**Problem to work on**
With the line containing "monoclinic La4Ni2Ag5 (No." as the starting point, write out each line exactly through the final line of the listing, both ends included.
━━━━━ Data for this task
Computed values

Crystal  Symmetry  Method  Result
Ca3Cu2Hg2P4  P-3m1, trigonal  BEEF-vdW  volume per atom 21.0 Å^3/atom
ordered In0.5Al0.5P0.25Sb0.75  P-4m2, tetragonal  N12  elastic constant C13 40.26 GPa; elastic constant C33 81.76 GPa; elastic constant C44 37.22 GPa; νH 0.269; Vickers hardness predicted by an empirical model 4.436 GPa; longitudinal wave velocity of the polycrystalline aggregate 4.377 km/s
CO2  R-3m, rhombohedral  DD-PBE0  calculated bandgap 12.03 eV
SbS2H  R3m, rhombohedral  DFT (LDA)  formation energy from the elements 0.23 eV per atom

DFT results

orthorhombic Sr4PdCu3 (No. 25) | r2SCAN meta-GGA | interband ε2 (0.5 eV) 37 | interband ε2 (0.75 eV) 24 | interband ε2 (1 eV) 19 | interband ε2 (1.25 eV) 17 | interband ε2 (1.5 eV) 15 | interband ε2 (2 eV) 11
orthorhombic Ag2SbSeS2 (No. 36) | r2SCAN+rVV10 | interband ε2 (3 eV) 6.2 | interband ε2 (5 eV) 5.5
cubic V6IrAs (No. 200) | r2SCAN meta-GGA | interband ε2 (3 eV) 20 | interband ε2 (5 eV) 11
orthorhombic LaMg5In7 (No. 44) | r2SCAN meta-GGA | interband ε2 (3 eV) 11 | interband ε2 (5 eV) 2.0
rhombohedral MgHfZr2 (No. 160) | r2SCAN meta-GGA | interband ε2 (0.5 eV) 86 | interband ε2 (0.75 eV) 52 | interband ε2 (1 eV) 45 | interband ε2 (1.25 eV) 35 | interband ε2 (1.5 eV) 26 | interband ε2 (2 eV) 20
orthorhombic Nb14RhGa (No. 65) | r2SCAN meta-GGA | interband ε2 (0.5 eV) 157 | interband ε2 (0.75 eV) 87 | interband ε2 (1 eV) 57 | interband ε2 (1.25 eV) 43 | interband ε2 (1.5 eV) 35 | interband ε2 (2 eV) 25
Ca6Ag5Au (Cmmm) | r2SCAN meta-GGA | interband ε2 (3 eV) 4.0 | interband ε2 (5 eV) 3.0
Fe2AlGe (Fm-3m) | r2SCAN meta-GGA | interband ε2 (0.5 eV) 34 | interband ε2 (0.75 eV) 26 | interband ε2 (1 eV) 8.5 | interband ε2 (1.25 eV) 7.3 | interband ε2 (1.5 eV) 8.9 | interband ε2 (2 eV) 22
monoclinic CuAg2Zn3 (No. 12) | r2SCAN meta-GGA | interband ε2 (0.5 eV) 46 | interband ε2 (0.75 eV) 20 | interband ε2 (1 eV) 10 | interband ε2 (1.25 eV) 9.7 | interband ε2 (1.5 eV) 11 | interband ε2 (2 eV) 13
rhombohedral Ge3As2Te6 (No. 160) | r2SCAN+rVV10 | interband ε2 (0.5 eV) 43 | interband ε2 (0.75 eV) 42 | interband ε2 (1 eV) 50 | interband ε2 (1.25 eV) 62 | interband ε2 (1.5 eV) 68 | interband ε2 (2 eV) 46
rhombohedral BaCu2Zn (No. 166) | r2SCAN meta-GGA | interband ε2 (3 eV) 4.6 | interband ε2 (5 eV) 3.2
monoclinic Mg7Pd2Zn2 (No. 12) | r2SCAN meta-GGA | interband ε2 (3 eV) 7.4 | interband ε2 (5 eV) 2.7
Ca3Zn2 (Immm) | r2SCAN meta-GGA | interband ε2 (3 eV) 3.3 | interband ε2 (5 eV) 2.8
ZrNi6Al (P4/mmm) | r2SCAN meta-GGA | interband ε2 (0.5 eV) 24 | interband ε2 (0.75 eV) 33 | interband ε2 (1 eV) 40 | interband ε2 (1.25 eV) 45 | interband ε2 (1.5 eV) 44 | interband ε2 (2 eV) 33
ScZn2Ge2 (Cmcm) | r2SCAN meta-GGA | interband ε2 (0.5 eV) 88 | interband ε2 (0.75 eV) 57 | interband ε2 (1 eV) 44 | interband ε2 (1.25 eV) 34 | interband ε2 (1.5 eV) 30 | interband ε2 (2 eV) 30
monoclinic La4Ni2Ag5 (No. 10) | r2SCAN meta-GGA | interband ε2 (3 eV) 8.9 | interband ε2 (5 eV) 4.5
Yb3Sn5 (Cmcm) | r2SCAN meta-GGA | interband ε2 (0.5 eV) 70 | interband ε2 (0.75 eV) 67 | interband ε2 (1 eV) 43 | interband ε2 (1.25 eV) 37 | interband ε2 (1.5 eV) 32 | interband ε2 (2 eV) 28
cubic Gd2TcGa6 (No. 225) | r2SCAN meta-GGA | interband ε2 (3 eV) 18 | interband ε2 (5 eV) 12
Dy4Sb3 (I-43d) | r2SCAN+rVV10 | interband ε2 (0.5 eV) 83 | interband ε2 (0.75 eV) 14 | interband ε2 (1 eV) 12 | interband ε2 (1.25 eV) 17 | interband ε2 (1.5 eV) 14 | interband ε2 (2 eV) 10
orthorhombic FePt2 (No. 71) | r2SCAN meta-GGA | interband ε2 (3 eV) 16 | interband ε2 (5 eV) 6.3
tetragonal NbPd12Ga3 (No. 123) | r2SCAN meta-GGA | interband ε2 (3 eV) 18 | interband ε2 (5 eV) 6.2
cubic PtZnIn (No. 216) | r2SCAN meta-GGA | interband ε2 (3 eV) 5.5 | interband ε2 (5 eV) 4.1
cubic YAu2Cd (No. 225) | r2SCAN meta-GGA | interband ε2 (3 eV) 6.1 | interband ε2 (5 eV) 6.3
Y3Pd5Cu2 (P4/mbm) | r2SCAN meta-GGA | interband ε2 (0.5 eV) 84 | interband ε2 (0.75 eV) 53 | interband ε2 (1 eV) 41 | interband ε2 (1.25 eV) 31 | interband ε2 (1.5 eV) 22 | interband ε2 (2 eV) 15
━━━━━━━━━━
**Exercise result**
monoclinic La4Ni2Ag5 (No. 10) | r2SCAN meta-GGA | interband ε2 (3 eV) 8.9 | interband ε2 (5 eV) 4.5
Yb3Sn5 (Cmcm) | r2SCAN meta-GGA | interband ε2 (0.5 eV) 70 | interband ε2 (0.75 eV) 67 | interband ε2 (1 eV) 43 | interband ε2 (1.25 eV) 37 | interband ε2 (1.5 eV) 32 | interband ε2 (2 eV) 28
cubic Gd2TcGa6 (No. 225) | r2SCAN meta-GGA | interband ε2 (3 eV) 18 | interband ε2 (5 eV) 12
Dy4Sb3 (I-43d) | r2SCAN+rVV10 | interband ε2 (0.5 eV) 83 | interband ε2 (0.75 eV) 14 | interband ε2 (1 eV) 12 | interband ε2 (1.25 eV) 17 | interband ε2 (1.5 eV) 14 | interband ε2 (2 eV) 10
orthorhombic FePt2 (No. 71) | r2SCAN meta-GGA | interband ε2 (3 eV) 16 | interband ε2 (5 eV) 6.3
tetragonal NbPd12Ga3 (No. 123) | r2SCAN meta-GGA | interband ε2 (3 eV) 18 | interband ε2 (5 eV) 6.2
cubic PtZnIn (No. 216) | r2SCAN meta-GGA | interband ε2 (3 eV) 5.5 | interband ε2 (5 eV) 4.1
cubic YAu2Cd (No. 225) | r2SCAN meta-GGA | interband ε2 (3 eV) 6.1 | interband ε2 (5 eV) 6.3
Y3Pd5Cu2 (P4/mbm) | r2SCAN meta-GGA | interband ε2 (0.5 eV) 84 | interband ε2 (0.75 eV) 53 | interband ε2 (1 eV) 41 | interband ε2 (1.25 eV) 31 | interband ε2 (1.5 eV) 22 | interband ε2 (2 eV) 15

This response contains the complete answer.